Prompt:
All of the data below is to be copied again without changes.

--

Sulfur replacing nitrogen in wurtzite AlN (ground-state configuration in each charge state) was studied in DFT-HSE06 (remark: not checked against measurements), where its relaxation volume in charge state +1 with the Fermi level at the valence band maximum equals 12.2 Å³, its defect relaxation volume in charge state +1 at E_F = E_CBM equals 19.2 Å³, its formation energy shift per percent of tensile biaxial (001) strain, q = +1, at E_F = E_V equals -140 meV/% and its slope of defect formation energy vs. tensile strain, uniaxial stress along [100], charge +1, Fermi level at the valence band edge equals -50 meV/%.
Within DFT-r2SCAN, an O atom (bonded to 1 In and 2 Ga; 3.36 Å from the defect) at an O vacancy holding one H (charge +1; as H on metal; the missing O was bonded to 2 Ga and 1 Zn; nearest metals Ga at 1.9 Å, Zn at 1.9 Å, Ga at 2.4 Å, Ga at 3.7 Å and Zn at 3.9 Å) in amorphous mixed oxide of indium, gallium and zinc in the atomic proportions 1:3:2 (remark: not checked against measurements; a learned potential made the glass; without the cell's charged background, about 0.2 eV higher per unit of positive charge; with the core hole its sign may differ) is found to have an initial-state O 1s binding energy relative to the average for oxygen in the defect-free film of 0.52 eV and an initial-state ΔBE(O 1s) vs. the same atom without the defect of 0.56 eV.
Within DFT-HSE06, aluminum replacing hafnium in HfZrO4 (#7) (polar orthorhombic phase, Hf and Zr in alternate (001) planes, charge +1, spin 1, about C1 symmetry, nucleus: O with 1 Hf at 2.02 Å, 1 Zr at 2.12 Å and 1 O at 2.26 Å, 2.78 Å from the atom with the most spin) (remark: a lower, rearranged state exists) is found to have a ¹⁷O isotropic hyperfine coupling constant of -21.8 MHz, a ¹⁷O dipolar hyperfine coupling T (A∥ = a_iso + 2T) of -48.4 MHz, a C_Q(¹⁷O) of -10.4 MHz, an EFG asymmetry parameter η of 0.28, a N↑ − N↓ in the atom's Voronoi cell of 0.609 electrons and a site-projected net spin of s character (PAW sphere) of 0.010 electrons.
Within one-shot HSE06 on r2SCAN+rVV10 orbitals and geometries, a free-standing (001) film of 6 cation layers cut from tetragonal (P42/nmc) ZrO2 (indexed on a 3.6 × 3.6 × 5.2 Å cell, with 3 H2O taken up on each face per 26 Å² cell) (remark: not checked against measurements) is found to have a total energy of the corresponding bulk phase relative to the bulk m-phase (P21/c) of 96.6 meV per cation.
Within r2SCAN with semicore states, a Zn atom (bonded to 4 O at 1.88 to 2.04 Å) in amorphous InGaZnO4 (undefected host, quenched structure no. 1) (remark: such values missed their lab check; a learned potential made the glass) is found to have a ⁶⁷Zn quadrupolar coupling constant C_Q of -20.4 MHz.
Within RPBE//rev-vdW-DF2, splitting of chemisorbed SiF3I into adsorbed SiF2I and a fluorine adatom on Si-terminated CoSi2(111) (remark: not checked against measurements) is found to have a ΔE_r (each adsorbed species calculated separately) of -0.22 eV.
Within rev-vdW-DF2, H2* → 2 H* on CH-precovered Ir(111) (7.8 CH/nm²) (cell cross-section 1.03 nm^2) (remark: a stray imaginary mode, so a lower structure may lie near; the saddle is mainly another motion than the bond's breaking) is found to have a hydrogen–hydrogen distance in the transition structure (bond being broken) of 0.78 angstrom, an abs(ν_imag) at the TS, rigid slab of 385 cm^-1, a net charge on the adsorbate at the saddle point (Bader partitioning) of 0.02 e and a change in forward activation energy on including zero-point energy of 0.01 eV.
the reaction Ru(cod)(CO)3(g) + 2 chd(g) → Ru(s) + 10/3 C6H6(g) + 3 CO(g) + 4 H2(g) (chd: 1,3-cyclohexadiene, cod: 1,5-cyclooctadiene) was studied in r2SCAN+rVV10//rev-vdW-DF2 (remark: this method missed its lab check, putting depositions too far uphill), where its ΔE_el for the reaction equals 2.99 eV, its Gibbs reaction energy at 200 °C, all gases at 1 bar each equals -2.72 eV, its Gibbs reaction energy at 300 °C, all gases at 1 bar each equals -3.69 eV and its Gibbs reaction energy at 400 °C, all gases at 1 bar each equals -4.67 eV.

--

Solution:
Sulfur replacing nitrogen in wurtzite AlN (ground-state configuration in each charge state) was studied in DFT-HSE06 (remark: not checked against measurements), where its relaxation volume in charge state +1 with the Fermi level at the valence band maximum equals 12.2 Å³, its defect relaxation volume in charge state +1 at E_F = E_CBM equals 19.2 Å³, its formation energy shift per percent of tensile biaxial (001) strain, q = +1, at E_F = E_V equals -140 meV/% and its slope of defect formation energy vs. tensile strain, uniaxial stress along [100], charge +1, Fermi level at the valence band edge equals -50 meV/%.
Within DFT-r2SCAN, an O atom (bonded to 1 In and 2 Ga; 3.36 Å from the defect) at an O vacancy holding one H (charge +1; as H on metal; the missing O was bonded to 2 Ga and 1 Zn; nearest metals Ga at 1.9 Å, Zn at 1.9 Å, Ga at 2.4 Å, Ga at 3.7 Å and Zn at 3.9 Å) in amorphous mixed oxide of indium, gallium and zinc in the atomic proportions 1:3:2 (remark: not checked against measurements; a learned potential made the glass; without the cell's charged background, about 0.2 eV higher per unit of positive charge; with the core hole its sign may differ) is found to have an initial-state O 1s binding energy relative to the average for oxygen in the defect-free film of 0.52 eV and an initial-state ΔBE(O 1s) vs. the same atom without the defect of 0.56 eV.
Within DFT-HSE06, aluminum replacing hafnium in HfZrO4 (#7) (polar orthorhombic phase, Hf and Zr in alternate (001) planes, charge +1, spin 1, about C1 symmetry, nucleus: O with 1 Hf at 2.02 Å, 1 Zr at 2.12 Å and 1 O at 2.26 Å, 2.78 Å from the atom with the most spin) (remark: a lower, rearranged state exists) is found to have a ¹⁷O isotropic hyperfine coupling constant of -21.8 MHz, a ¹⁷O dipolar hyperfine coupling T (A∥ = a_iso + 2T) of -48.4 MHz, a C_Q(¹⁷O) of -10.4 MHz, an EFG asymmetry parameter η of 0.28, a N↑ − N↓ in the atom's Voronoi cell of 0.609 electrons and a site-projected net spin of s character (PAW sphere) of 0.010 electrons.
Within one-shot HSE06 on r2SCAN+rVV10 orbitals and geometries, a free-standing (001) film of 6 cation layers cut from tetragonal (P42/nmc) ZrO2 (indexed on a 3.6 × 3.6 × 5.2 Å cell, with 3 H2O taken up on each face per 26 Å² cell) (remark: not checked against measurements) is found to have a total energy of the corresponding bulk phase relative to the bulk m-phase (P21/c) of 96.6 meV per cation.
Within r2SCAN with semicore states, a Zn atom (bonded to 4 O at 1.88 to 2.04 Å) in amorphous InGaZnO4 (undefected host, quenched structure no. 1) (remark: such values missed their lab check; a learned potential made the glass) is found to have a ⁶⁷Zn quadrupolar coupling constant C_Q of -20.4 MHz.
Within RPBE//rev-vdW-DF2, splitting of chemisorbed SiF3I into adsorbed SiF2I and a fluorine adatom on Si-terminated CoSi2(111) (remark: not checked against measurements) is found to have a ΔE_r (each adsorbed species calculated separately) of -0.22 eV.
Within rev-vdW-DF2, H2* → 2 H* on CH-precovered Ir(111) (7.8 CH/nm²) (cell cross-section 1.03 nm^2) (remark: a stray imaginary mode, so a lower structure may lie near; the saddle is mainly another motion than the bond's breaking) is found to have a hydrogen–hydrogen distance in the transition structure (bond being broken) of 0.78 angstrom, an abs(ν_imag) at the TS, rigid slab of 385 cm^-1, a net charge on the adsorbate at the saddle point (Bader partitioning) of 0.02 e and a change in forward activation energy on including zero-point energy of 0.01 eV.
the reaction Ru(cod)(CO)3(g) + 2 chd(g) → Ru(s) + 10/3 C6H6(g) + 3 CO(g) + 4 H2(g) (chd: 1,3-cyclohexadiene, cod: 1,5-cyclooctadiene) was studied in r2SCAN+rVV10//rev-vdW-DF2 (remark: this method missed its lab check, putting depositions too far uphill), where its ΔE_el for the reaction equals 2.99 eV, its Gibbs reaction energy at 200 °C, all gases at 1 bar each equals -2.72 eV, its Gibbs reaction energy at 300 °C, all gases at 1 bar each equals -3.69 eV and its Gibbs reaction energy at 400 °C, all gases at 1 bar each equals -4.67 eV.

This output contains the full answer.